TASK TO CARRY OUT> Go through the material line by line and copy each one with the word "finished".

RAW DATA>
# Values estimated by a neural network for possibly hypothetical materials (not first-principles results)

ML-r2SCAN run on Gd2SO6 (I-42m) finished: ab-plane effective electron mass = 13 m0
ML-r2SCAN+U run on Li2CoCd7Fe2W4O24 (P1) finished: largest atomic magnetic moment = 4 Bohr magnetons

SOLUTION FOR THIS TASK>
ML-r2SCAN run on Gd2SO6 (I-42m) finished: ab-plane effective electron mass = 13 m0
ML-r2SCAN+U run on Li2CoCd7Fe2W4O24 (P1) finished: largest atomic magnetic moment = 4 Bohr magnetons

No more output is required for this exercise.